→ Problem:
Exactly as written, restate the material below from its first line through the line containing "First-principles data", and stop there.

----- Supplied information

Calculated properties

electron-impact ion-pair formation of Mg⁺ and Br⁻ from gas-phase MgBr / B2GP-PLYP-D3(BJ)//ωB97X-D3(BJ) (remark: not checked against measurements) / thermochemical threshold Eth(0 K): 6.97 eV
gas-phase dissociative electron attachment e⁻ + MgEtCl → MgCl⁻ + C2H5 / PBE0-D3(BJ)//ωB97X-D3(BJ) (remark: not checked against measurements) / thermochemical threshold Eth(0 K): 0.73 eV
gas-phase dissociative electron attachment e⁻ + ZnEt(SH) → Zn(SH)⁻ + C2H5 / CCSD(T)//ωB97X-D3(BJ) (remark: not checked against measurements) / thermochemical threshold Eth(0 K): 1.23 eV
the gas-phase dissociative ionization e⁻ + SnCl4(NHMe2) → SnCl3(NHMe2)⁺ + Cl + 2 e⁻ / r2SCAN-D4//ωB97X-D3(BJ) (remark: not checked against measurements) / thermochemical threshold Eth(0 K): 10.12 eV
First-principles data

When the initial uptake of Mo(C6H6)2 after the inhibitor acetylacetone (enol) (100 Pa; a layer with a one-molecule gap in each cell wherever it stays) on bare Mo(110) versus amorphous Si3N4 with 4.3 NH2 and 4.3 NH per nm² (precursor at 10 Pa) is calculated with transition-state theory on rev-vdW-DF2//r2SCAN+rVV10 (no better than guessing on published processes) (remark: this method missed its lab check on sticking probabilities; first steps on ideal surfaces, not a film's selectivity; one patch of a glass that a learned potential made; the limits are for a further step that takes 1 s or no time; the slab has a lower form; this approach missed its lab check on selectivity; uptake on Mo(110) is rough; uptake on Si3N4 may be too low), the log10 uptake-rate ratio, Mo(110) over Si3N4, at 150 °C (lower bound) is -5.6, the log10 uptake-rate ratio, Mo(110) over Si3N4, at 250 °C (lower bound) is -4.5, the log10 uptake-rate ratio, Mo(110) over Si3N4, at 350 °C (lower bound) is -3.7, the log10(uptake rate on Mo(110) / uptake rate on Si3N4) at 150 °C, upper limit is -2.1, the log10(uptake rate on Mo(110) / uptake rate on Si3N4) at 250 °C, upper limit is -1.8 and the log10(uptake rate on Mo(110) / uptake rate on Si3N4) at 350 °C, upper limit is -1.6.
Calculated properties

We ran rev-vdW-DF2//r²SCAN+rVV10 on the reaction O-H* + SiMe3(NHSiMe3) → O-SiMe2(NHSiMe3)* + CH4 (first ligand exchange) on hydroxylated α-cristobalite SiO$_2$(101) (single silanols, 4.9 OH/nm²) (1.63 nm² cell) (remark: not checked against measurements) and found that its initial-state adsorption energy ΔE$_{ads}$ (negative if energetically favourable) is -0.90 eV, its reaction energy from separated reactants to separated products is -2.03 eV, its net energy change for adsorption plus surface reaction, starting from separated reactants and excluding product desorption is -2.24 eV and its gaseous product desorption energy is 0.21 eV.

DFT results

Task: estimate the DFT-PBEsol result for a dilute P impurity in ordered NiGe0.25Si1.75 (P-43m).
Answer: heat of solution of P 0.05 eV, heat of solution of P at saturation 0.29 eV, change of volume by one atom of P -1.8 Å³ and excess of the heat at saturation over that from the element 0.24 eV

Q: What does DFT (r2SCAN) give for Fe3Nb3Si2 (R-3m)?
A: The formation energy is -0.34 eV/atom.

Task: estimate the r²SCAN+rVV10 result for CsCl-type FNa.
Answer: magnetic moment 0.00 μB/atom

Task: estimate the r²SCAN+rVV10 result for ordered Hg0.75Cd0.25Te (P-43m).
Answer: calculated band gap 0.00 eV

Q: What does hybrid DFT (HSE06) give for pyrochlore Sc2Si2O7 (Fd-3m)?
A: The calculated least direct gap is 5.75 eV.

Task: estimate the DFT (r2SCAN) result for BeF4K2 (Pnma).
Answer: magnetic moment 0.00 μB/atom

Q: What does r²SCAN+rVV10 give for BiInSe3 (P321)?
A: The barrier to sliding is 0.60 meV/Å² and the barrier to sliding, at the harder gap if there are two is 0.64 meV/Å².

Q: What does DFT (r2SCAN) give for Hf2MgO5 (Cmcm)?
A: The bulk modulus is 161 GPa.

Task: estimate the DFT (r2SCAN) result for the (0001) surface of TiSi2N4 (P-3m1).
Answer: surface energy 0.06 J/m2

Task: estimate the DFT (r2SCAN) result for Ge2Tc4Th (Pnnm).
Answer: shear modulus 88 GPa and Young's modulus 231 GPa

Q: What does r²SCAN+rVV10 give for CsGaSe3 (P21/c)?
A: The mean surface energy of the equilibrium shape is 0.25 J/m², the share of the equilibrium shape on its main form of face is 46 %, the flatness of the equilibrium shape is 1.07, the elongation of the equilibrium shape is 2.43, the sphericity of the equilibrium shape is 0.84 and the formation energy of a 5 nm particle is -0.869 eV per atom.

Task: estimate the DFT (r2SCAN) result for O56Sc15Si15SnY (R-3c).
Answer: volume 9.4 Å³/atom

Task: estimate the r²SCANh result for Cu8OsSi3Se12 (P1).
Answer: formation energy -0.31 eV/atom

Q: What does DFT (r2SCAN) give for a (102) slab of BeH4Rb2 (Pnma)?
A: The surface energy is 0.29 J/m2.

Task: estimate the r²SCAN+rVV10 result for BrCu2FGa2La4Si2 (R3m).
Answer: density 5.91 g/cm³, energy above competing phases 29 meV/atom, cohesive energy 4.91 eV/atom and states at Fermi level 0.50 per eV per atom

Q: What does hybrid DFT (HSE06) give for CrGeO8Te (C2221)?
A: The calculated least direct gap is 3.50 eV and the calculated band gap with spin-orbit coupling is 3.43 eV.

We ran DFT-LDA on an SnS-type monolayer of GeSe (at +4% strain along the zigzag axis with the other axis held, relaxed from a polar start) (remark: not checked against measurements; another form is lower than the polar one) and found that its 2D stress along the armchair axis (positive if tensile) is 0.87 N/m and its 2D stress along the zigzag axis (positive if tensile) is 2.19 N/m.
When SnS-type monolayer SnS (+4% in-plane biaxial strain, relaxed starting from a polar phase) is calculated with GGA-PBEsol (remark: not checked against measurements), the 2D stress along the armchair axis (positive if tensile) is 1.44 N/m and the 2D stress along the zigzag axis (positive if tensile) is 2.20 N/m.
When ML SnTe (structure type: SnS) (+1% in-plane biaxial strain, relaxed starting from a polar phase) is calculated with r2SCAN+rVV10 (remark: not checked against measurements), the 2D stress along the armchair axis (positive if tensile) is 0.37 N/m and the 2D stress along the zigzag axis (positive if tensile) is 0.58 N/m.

----------

→ Problem solution:
Calculated properties

electron-impact ion-pair formation of Mg⁺ and Br⁻ from gas-phase MgBr / B2GP-PLYP-D3(BJ)//ωB97X-D3(BJ) (remark: not checked against measurements) / thermochemical threshold Eth(0 K): 6.97 eV
gas-phase dissociative electron attachment e⁻ + MgEtCl → MgCl⁻ + C2H5 / PBE0-D3(BJ)//ωB97X-D3(BJ) (remark: not checked against measurements) / thermochemical threshold Eth(0 K): 0.73 eV
gas-phase dissociative electron attachment e⁻ + ZnEt(SH) → Zn(SH)⁻ + C2H5 / CCSD(T)//ωB97X-D3(BJ) (remark: not checked against measurements) / thermochemical threshold Eth(0 K): 1.23 eV
the gas-phase dissociative ionization e⁻ + SnCl4(NHMe2) → SnCl3(NHMe2)⁺ + Cl + 2 e⁻ / r2SCAN-D4//ωB97X-D3(BJ) (remark: not checked against measurements) / thermochemical threshold Eth(0 K): 10.12 eV
First-principles data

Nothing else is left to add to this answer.